• Task:
The response must consist of the lines below from the one with "DFT results" through the one with "TaWTe4; freestanding sheet; RPBE; -; 4.77", exactly as they appear and with both ends kept.

[Data records]
▼
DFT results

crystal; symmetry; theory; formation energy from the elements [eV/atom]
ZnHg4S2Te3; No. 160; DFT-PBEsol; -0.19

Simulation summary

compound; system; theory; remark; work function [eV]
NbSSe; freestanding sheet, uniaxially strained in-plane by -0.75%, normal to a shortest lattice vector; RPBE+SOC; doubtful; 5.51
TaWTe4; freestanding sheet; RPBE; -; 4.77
▲
▼
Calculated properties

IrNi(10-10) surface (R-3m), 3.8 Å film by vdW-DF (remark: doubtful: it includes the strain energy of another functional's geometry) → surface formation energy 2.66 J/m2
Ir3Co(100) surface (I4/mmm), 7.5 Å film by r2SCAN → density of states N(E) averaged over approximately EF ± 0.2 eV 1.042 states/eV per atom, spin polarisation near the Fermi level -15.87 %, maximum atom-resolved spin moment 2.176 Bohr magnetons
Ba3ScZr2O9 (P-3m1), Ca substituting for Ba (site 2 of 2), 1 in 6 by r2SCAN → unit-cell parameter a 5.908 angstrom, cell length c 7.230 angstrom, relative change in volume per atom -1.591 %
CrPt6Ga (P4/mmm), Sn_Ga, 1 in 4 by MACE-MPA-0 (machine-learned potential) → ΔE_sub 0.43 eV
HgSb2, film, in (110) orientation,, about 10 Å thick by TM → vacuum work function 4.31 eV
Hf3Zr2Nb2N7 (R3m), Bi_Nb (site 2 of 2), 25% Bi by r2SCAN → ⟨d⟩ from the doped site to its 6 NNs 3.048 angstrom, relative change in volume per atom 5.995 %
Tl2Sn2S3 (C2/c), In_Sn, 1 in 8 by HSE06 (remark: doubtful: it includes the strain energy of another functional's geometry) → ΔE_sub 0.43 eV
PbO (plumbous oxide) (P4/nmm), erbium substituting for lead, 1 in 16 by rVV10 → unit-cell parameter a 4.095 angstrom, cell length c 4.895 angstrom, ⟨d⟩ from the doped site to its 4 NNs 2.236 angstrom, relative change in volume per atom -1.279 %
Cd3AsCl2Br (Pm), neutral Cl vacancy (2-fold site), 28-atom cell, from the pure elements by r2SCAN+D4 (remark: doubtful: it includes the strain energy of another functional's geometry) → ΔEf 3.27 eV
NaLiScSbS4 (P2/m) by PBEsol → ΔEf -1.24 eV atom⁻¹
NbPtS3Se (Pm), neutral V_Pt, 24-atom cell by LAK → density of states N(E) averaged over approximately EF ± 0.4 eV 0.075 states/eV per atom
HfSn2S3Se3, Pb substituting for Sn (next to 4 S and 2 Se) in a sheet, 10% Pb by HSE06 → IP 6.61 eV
▲
• Written answer:
DFT results

crystal; symmetry; theory; formation energy from the elements [eV/atom]
ZnHg4S2Te3; No. 160; DFT-PBEsol; -0.19

Simulation summary

compound; system; theory; remark; work function [eV]
NbSSe; freestanding sheet, uniaxially strained in-plane by -0.75%, normal to a shortest lattice vector; RPBE+SOC; doubtful; 5.51
TaWTe4; freestanding sheet; RPBE; -; 4.77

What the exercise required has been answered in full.